What is required: Your answer must be every record below, written out exactly as it appears.

Entries shown:
▼

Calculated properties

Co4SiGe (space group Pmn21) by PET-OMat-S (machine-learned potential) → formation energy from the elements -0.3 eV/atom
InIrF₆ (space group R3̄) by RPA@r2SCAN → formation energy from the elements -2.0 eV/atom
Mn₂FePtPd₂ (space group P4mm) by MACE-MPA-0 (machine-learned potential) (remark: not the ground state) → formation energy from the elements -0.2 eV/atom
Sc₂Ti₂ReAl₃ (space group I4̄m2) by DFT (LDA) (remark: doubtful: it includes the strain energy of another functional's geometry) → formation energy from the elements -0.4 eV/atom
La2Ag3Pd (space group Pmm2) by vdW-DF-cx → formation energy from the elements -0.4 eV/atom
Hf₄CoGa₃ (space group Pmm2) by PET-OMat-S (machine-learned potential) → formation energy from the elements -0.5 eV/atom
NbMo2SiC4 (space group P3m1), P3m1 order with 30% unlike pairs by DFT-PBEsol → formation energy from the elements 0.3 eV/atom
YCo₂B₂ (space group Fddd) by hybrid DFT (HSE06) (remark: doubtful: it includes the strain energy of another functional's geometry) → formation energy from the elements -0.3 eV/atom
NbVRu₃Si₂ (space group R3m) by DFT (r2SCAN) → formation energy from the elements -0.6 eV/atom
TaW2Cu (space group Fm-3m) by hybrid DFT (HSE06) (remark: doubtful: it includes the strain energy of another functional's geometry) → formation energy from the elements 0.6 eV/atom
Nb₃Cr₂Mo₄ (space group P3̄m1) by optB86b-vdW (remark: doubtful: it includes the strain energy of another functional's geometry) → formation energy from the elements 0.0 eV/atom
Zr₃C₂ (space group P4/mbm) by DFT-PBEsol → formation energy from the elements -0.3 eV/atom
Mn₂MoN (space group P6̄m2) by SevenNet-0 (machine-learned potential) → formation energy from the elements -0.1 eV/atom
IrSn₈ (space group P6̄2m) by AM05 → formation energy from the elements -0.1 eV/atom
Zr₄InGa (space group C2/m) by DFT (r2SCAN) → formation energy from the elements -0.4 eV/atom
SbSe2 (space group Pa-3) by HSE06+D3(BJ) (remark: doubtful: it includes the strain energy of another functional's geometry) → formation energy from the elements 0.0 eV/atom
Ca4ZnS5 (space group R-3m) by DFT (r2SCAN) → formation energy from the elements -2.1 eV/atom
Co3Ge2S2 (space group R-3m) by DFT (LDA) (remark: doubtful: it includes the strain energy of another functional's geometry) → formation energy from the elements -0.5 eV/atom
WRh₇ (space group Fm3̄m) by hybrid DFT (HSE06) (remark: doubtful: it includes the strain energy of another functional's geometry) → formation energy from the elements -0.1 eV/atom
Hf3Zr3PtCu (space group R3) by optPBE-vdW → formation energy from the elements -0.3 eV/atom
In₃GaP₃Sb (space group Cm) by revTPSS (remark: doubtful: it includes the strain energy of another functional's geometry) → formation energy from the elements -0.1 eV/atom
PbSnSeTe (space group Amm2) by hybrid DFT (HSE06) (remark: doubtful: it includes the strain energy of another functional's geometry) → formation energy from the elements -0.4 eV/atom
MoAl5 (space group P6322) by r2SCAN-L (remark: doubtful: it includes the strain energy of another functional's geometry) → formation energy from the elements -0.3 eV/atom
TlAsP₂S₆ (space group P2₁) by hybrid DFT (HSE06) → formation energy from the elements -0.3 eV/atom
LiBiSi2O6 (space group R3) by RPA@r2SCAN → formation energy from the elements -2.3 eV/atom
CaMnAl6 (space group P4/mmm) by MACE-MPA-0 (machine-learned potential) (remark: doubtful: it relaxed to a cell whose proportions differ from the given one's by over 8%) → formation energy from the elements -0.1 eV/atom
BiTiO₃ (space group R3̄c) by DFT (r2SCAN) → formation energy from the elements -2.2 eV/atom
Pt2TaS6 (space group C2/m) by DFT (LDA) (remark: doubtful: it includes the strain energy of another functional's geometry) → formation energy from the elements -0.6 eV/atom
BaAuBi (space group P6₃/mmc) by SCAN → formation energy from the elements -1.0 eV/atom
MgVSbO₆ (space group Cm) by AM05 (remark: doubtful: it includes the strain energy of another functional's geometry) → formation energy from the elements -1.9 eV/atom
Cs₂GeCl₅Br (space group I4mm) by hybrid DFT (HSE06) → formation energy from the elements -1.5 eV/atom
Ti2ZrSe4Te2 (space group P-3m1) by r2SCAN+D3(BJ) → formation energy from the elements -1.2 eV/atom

▲

Answer:
Calculated properties

Co4SiGe (space group Pmn21) by PET-OMat-S (machine-learned potential) → formation energy from the elements -0.3 eV/atom
InIrF₆ (space group R3̄) by RPA@r2SCAN → formation energy from the elements -2.0 eV/atom
Mn₂FePtPd₂ (space group P4mm) by MACE-MPA-0 (machine-learned potential) (remark: not the ground state) → formation energy from the elements -0.2 eV/atom
Sc₂Ti₂ReAl₃ (space group I4̄m2) by DFT (LDA) (remark: doubtful: it includes the strain energy of another functional's geometry) → formation energy from the elements -0.4 eV/atom
La2Ag3Pd (space group Pmm2) by vdW-DF-cx → formation energy from the elements -0.4 eV/atom
Hf₄CoGa₃ (space group Pmm2) by PET-OMat-S (machine-learned potential) → formation energy from the elements -0.5 eV/atom
NbMo2SiC4 (space group P3m1), P3m1 order with 30% unlike pairs by DFT-PBEsol → formation energy from the elements 0.3 eV/atom
YCo₂B₂ (space group Fddd) by hybrid DFT (HSE06) (remark: doubtful: it includes the strain energy of another functional's geometry) → formation energy from the elements -0.3 eV/atom
NbVRu₃Si₂ (space group R3m) by DFT (r2SCAN) → formation energy from the elements -0.6 eV/atom
TaW2Cu (space group Fm-3m) by hybrid DFT (HSE06) (remark: doubtful: it includes the strain energy of another functional's geometry) → formation energy from the elements 0.6 eV/atom
Nb₃Cr₂Mo₄ (space group P3̄m1) by optB86b-vdW (remark: doubtful: it includes the strain energy of another functional's geometry) → formation energy from the elements 0.0 eV/atom
Zr₃C₂ (space group P4/mbm) by DFT-PBEsol → formation energy from the elements -0.3 eV/atom
Mn₂MoN (space group P6̄m2) by SevenNet-0 (machine-learned potential) → formation energy from the elements -0.1 eV/atom
IrSn₈ (space group P6̄2m) by AM05 → formation energy from the elements -0.1 eV/atom
Zr₄InGa (space group C2/m) by DFT (r2SCAN) → formation energy from the elements -0.4 eV/atom
SbSe2 (space group Pa-3) by HSE06+D3(BJ) (remark: doubtful: it includes the strain energy of another functional's geometry) → formation energy from the elements 0.0 eV/atom
Ca4ZnS5 (space group R-3m) by DFT (r2SCAN) → formation energy from the elements -2.1 eV/atom
Co3Ge2S2 (space group R-3m) by DFT (LDA) (remark: doubtful: it includes the strain energy of another functional's geometry) → formation energy from the elements -0.5 eV/atom
WRh₇ (space group Fm3̄m) by hybrid DFT (HSE06) (remark: doubtful: it includes the strain energy of another functional's geometry) → formation energy from the elements -0.1 eV/atom
Hf3Zr3PtCu (space group R3) by optPBE-vdW → formation energy from the elements -0.3 eV/atom
In₃GaP₃Sb (space group Cm) by revTPSS (remark: doubtful: it includes the strain energy of another functional's geometry) → formation energy from the elements -0.1 eV/atom
PbSnSeTe (space group Amm2) by hybrid DFT (HSE06) (remark: doubtful: it includes the strain energy of another functional's geometry) → formation energy from the elements -0.4 eV/atom
MoAl5 (space group P6322) by r2SCAN-L (remark: doubtful: it includes the strain energy of another functional's geometry) → formation energy from the elements -0.3 eV/atom
TlAsP₂S₆ (space group P2₁) by hybrid DFT (HSE06) → formation energy from the elements -0.3 eV/atom
LiBiSi2O6 (space group R3) by RPA@r2SCAN → formation energy from the elements -2.3 eV/atom
CaMnAl6 (space group P4/mmm) by MACE-MPA-0 (machine-learned potential) (remark: doubtful: it relaxed to a cell whose proportions differ from the given one's by over 8%) → formation energy from the elements -0.1 eV/atom
BiTiO₃ (space group R3̄c) by DFT (r2SCAN) → formation energy from the elements -2.2 eV/atom
Pt2TaS6 (space group C2/m) by DFT (LDA) (remark: doubtful: it includes the strain energy of another functional's geometry) → formation energy from the elements -0.6 eV/atom
BaAuBi (space group P6₃/mmc) by SCAN → formation energy from the elements -1.0 eV/atom
MgVSbO₆ (space group Cm) by AM05 (remark: doubtful: it includes the strain energy of another functional's geometry) → formation energy from the elements -1.9 eV/atom
Cs₂GeCl₅Br (space group I4mm) by hybrid DFT (HSE06) → formation energy from the elements -1.5 eV/atom
Ti2ZrSe4Te2 (space group P-3m1) by r2SCAN+D3(BJ) → formation energy from the elements -1.2 eV/atom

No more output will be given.